TASK DESCRIPTION:
Once the line containing "At the ML-HSE06 + SOC level, AlSb/Al0.3125In0.6875As" is found in the records below, return it and each following line exactly, up to and including the line containing "With ML-r2SCAN, we obtain for Ti2AuIrN2", and nothing else.

DATA EXTRACT:
----

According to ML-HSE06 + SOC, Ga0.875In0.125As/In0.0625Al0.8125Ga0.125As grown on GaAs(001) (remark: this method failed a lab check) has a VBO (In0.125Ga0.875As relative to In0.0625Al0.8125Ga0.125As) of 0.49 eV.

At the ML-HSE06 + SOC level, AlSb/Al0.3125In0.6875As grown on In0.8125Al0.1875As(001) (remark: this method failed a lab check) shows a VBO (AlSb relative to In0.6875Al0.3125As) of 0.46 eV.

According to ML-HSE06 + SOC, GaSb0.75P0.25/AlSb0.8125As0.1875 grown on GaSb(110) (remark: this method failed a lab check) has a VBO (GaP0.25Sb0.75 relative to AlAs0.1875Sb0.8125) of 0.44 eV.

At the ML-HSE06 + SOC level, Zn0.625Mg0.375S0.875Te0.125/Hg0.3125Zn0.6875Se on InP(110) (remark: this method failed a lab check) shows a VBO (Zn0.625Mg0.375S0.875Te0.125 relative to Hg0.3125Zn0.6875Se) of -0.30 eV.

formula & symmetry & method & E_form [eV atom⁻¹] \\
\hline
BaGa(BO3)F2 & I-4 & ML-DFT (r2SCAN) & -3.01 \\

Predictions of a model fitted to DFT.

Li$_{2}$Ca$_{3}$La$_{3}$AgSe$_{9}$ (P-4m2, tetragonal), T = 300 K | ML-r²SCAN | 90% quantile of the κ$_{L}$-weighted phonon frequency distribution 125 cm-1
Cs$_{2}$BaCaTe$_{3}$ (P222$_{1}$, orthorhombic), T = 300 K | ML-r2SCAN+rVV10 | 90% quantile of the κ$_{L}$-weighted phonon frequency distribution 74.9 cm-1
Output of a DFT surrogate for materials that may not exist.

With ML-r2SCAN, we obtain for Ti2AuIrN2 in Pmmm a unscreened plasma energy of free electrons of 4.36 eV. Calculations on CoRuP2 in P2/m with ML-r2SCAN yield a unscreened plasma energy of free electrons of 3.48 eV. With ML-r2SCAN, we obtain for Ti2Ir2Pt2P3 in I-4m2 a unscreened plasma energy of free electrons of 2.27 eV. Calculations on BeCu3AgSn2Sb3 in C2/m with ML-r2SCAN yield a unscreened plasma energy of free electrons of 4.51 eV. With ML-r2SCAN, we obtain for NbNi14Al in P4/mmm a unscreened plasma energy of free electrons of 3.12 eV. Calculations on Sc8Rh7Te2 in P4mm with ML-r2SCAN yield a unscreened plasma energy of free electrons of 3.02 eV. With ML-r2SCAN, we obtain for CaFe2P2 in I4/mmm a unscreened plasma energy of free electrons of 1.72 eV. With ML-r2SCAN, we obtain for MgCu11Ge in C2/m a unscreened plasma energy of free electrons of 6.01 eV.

----

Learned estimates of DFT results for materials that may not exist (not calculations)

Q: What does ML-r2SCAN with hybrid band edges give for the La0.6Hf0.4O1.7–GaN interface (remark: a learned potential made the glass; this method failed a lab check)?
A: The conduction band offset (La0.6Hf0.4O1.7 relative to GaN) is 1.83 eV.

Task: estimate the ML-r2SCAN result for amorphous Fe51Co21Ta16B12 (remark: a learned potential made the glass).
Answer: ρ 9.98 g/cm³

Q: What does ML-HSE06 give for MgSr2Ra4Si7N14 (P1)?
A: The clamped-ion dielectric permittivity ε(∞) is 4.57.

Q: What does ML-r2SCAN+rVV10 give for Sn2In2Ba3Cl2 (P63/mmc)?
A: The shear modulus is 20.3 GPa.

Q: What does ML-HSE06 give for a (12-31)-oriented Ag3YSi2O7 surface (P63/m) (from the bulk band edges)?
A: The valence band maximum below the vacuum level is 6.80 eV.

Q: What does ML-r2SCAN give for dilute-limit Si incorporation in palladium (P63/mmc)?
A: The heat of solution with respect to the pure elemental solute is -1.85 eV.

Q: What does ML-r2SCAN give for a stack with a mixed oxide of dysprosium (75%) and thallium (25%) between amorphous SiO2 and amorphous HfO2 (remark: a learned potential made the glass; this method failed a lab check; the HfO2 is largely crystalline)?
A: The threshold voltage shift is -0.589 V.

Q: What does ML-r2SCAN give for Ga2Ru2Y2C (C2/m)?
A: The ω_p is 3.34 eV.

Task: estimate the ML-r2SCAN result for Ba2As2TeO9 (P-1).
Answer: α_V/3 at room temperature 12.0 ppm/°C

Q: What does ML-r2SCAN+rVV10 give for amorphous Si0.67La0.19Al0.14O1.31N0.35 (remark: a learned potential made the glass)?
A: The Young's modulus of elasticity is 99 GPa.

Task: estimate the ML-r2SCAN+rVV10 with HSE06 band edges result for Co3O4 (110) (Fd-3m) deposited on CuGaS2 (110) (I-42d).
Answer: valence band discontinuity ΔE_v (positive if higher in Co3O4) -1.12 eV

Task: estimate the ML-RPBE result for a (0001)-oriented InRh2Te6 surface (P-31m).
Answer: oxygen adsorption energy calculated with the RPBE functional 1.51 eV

----

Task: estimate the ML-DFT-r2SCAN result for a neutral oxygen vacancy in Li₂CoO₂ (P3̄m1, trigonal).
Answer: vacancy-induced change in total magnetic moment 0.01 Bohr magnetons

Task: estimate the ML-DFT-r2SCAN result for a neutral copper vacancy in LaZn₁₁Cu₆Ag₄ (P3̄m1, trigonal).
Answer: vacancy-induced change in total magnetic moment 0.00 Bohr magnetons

----

TASK ANSWER:
At the ML-HSE06 + SOC level, AlSb/Al0.3125In0.6875As grown on In0.8125Al0.1875As(001) (remark: this method failed a lab check) shows a VBO (AlSb relative to In0.6875Al0.3125As) of 0.46 eV.

According to ML-HSE06 + SOC, GaSb0.75P0.25/AlSb0.8125As0.1875 grown on GaSb(110) (remark: this method failed a lab check) has a VBO (GaP0.25Sb0.75 relative to AlAs0.1875Sb0.8125) of 0.44 eV.

At the ML-HSE06 + SOC level, Zn0.625Mg0.375S0.875Te0.125/Hg0.3125Zn0.6875Se on InP(110) (remark: this method failed a lab check) shows a VBO (Zn0.625Mg0.375S0.875Te0.125 relative to Hg0.3125Zn0.6875Se) of -0.30 eV.

formula & symmetry & method & E_form [eV atom⁻¹] \\
\hline
BaGa(BO3)F2 & I-4 & ML-DFT (r2SCAN) & -3.01 \\

Predictions of a model fitted to DFT.

Li$_{2}$Ca$_{3}$La$_{3}$AgSe$_{9}$ (P-4m2, tetragonal), T = 300 K | ML-r²SCAN | 90% quantile of the κ$_{L}$-weighted phonon frequency distribution 125 cm-1
Cs$_{2}$BaCaTe$_{3}$ (P222$_{1}$, orthorhombic), T = 300 K | ML-r2SCAN+rVV10 | 90% quantile of the κ$_{L}$-weighted phonon frequency distribution 74.9 cm-1
Output of a DFT surrogate for materials that may not exist.

With ML-r2SCAN, we obtain for Ti2AuIrN2 in Pmmm a unscreened plasma energy of free electrons of 4.36 eV. Calculations on CoRuP2 in P2/m with ML-r2SCAN yield a unscreened plasma energy of free electrons of 3.48 eV. With ML-r2SCAN, we obtain for Ti2Ir2Pt2P3 in I-4m2 a unscreened plasma energy of free electrons of 2.27 eV. Calculations on BeCu3AgSn2Sb3 in C2/m with ML-r2SCAN yield a unscreened plasma energy of free electrons of 4.51 eV. With ML-r2SCAN, we obtain for NbNi14Al in P4/mmm a unscreened plasma energy of free electrons of 3.12 eV. Calculations on Sc8Rh7Te2 in P4mm with ML-r2SCAN yield a unscreened plasma energy of free electrons of 3.02 eV. With ML-r2SCAN, we obtain for CaFe2P2 in I4/mmm a unscreened plasma energy of free electrons of 1.72 eV. With ML-r2SCAN, we obtain for MgCu11Ge in C2/m a unscreened plasma energy of free electrons of 6.01 eV.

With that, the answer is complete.